EXERCISE DESCRIPTION: Word for word, retype the entire listing.

RECORDED INFORMATION:
━━━

Machine-learning estimates for materials that may not exist (not calculations).

| Formula | Symmetry | System | Method | Diffusion energy barrier [eV] |
|---|---|---|---|---|
| trigonal SrCrReO6 | P312 | Re vacancy migration, ion charge: 1, path: the easiest | ML-HSE06 on a learned potential's paths | 2.6 |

━━━

EXERCISE RESULT:
Machine-learning estimates for materials that may not exist (not calculations).

| Formula | Symmetry | System | Method | Diffusion energy barrier [eV] |
|---|---|---|---|---|
| trigonal SrCrReO6 | P312 | Re vacancy migration, ion charge: 1, path: the easiest | ML-HSE06 on a learned potential's paths | 2.6 |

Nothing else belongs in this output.